• EXERCISE AIM:
For each line of the data below, copy it if it holds the word "fitted".

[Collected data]
---------------
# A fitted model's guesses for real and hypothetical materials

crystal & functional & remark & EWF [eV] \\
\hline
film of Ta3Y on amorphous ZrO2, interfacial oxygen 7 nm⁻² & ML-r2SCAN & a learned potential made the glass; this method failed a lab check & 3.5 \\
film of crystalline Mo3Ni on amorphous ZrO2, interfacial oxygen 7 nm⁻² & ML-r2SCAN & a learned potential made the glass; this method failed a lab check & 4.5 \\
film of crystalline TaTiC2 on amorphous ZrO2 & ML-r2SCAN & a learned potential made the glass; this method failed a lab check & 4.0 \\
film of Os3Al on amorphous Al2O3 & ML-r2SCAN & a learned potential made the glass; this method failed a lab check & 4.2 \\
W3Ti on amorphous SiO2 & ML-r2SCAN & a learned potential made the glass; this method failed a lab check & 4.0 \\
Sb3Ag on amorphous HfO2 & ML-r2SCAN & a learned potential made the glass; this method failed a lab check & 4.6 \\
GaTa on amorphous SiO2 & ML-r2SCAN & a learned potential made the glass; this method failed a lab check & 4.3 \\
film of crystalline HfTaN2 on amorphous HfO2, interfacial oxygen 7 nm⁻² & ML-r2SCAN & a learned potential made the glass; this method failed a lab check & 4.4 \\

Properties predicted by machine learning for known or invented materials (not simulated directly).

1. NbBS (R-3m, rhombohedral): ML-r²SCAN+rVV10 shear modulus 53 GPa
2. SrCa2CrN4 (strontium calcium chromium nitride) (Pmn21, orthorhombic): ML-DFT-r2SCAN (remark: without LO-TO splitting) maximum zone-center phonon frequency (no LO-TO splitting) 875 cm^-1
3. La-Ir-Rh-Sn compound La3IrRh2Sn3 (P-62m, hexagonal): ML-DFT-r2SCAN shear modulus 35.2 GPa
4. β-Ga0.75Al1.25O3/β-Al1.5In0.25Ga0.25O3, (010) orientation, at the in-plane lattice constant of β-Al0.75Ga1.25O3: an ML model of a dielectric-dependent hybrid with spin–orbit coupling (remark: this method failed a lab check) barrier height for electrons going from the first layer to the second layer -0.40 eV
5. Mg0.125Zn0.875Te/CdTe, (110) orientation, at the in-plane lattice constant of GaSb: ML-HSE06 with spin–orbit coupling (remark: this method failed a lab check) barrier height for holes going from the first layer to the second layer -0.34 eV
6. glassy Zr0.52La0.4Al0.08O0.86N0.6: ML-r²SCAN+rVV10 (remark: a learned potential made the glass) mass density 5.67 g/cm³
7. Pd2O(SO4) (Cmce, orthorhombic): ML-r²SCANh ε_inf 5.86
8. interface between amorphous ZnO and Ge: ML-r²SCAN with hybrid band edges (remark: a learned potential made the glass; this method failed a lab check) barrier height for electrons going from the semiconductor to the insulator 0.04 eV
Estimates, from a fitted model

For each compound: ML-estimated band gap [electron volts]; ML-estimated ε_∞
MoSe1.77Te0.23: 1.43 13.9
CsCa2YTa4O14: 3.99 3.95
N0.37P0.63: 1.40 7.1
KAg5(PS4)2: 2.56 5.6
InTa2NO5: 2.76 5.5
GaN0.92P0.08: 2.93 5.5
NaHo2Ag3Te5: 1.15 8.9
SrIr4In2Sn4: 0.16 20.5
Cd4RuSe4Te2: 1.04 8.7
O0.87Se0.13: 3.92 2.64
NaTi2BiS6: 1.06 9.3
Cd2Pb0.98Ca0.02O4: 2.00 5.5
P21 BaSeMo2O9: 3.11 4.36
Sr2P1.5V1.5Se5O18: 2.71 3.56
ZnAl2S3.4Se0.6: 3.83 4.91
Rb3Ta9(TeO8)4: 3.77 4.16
---------------
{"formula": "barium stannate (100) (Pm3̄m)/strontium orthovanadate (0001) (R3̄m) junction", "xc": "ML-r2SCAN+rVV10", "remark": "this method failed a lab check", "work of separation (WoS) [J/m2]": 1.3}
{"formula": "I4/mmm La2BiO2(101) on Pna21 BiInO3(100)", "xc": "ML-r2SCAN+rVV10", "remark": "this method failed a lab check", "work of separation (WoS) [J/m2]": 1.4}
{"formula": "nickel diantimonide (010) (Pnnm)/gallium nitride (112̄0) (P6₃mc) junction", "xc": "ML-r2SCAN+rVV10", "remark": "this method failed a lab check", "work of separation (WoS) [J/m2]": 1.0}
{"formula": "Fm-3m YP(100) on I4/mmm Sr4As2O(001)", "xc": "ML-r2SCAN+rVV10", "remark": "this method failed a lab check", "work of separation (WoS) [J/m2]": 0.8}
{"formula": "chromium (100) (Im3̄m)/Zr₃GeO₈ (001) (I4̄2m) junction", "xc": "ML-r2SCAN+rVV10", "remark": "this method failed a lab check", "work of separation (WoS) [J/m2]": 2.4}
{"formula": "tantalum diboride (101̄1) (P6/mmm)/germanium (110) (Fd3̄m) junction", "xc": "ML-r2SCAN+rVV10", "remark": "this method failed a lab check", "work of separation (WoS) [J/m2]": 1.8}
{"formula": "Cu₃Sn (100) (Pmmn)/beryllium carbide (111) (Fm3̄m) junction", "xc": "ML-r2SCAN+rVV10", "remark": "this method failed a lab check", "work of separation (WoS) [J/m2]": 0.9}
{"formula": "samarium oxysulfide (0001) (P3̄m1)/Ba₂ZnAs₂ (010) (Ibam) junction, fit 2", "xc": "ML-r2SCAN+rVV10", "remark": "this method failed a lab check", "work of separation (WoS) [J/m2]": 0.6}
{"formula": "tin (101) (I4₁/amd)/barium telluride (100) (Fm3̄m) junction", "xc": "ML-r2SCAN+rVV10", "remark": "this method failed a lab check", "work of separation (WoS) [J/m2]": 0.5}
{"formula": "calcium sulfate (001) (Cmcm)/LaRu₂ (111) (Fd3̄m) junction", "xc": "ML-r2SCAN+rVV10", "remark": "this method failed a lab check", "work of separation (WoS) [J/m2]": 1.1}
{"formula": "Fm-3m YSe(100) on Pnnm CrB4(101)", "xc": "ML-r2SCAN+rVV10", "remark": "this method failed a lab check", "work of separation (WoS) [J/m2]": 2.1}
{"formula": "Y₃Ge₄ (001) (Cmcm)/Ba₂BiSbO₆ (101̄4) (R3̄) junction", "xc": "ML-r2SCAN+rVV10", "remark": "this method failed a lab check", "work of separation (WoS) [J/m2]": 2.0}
---------------
• RESULT:
# A fitted model's guesses for real and hypothetical materials
Estimates, from a fitted model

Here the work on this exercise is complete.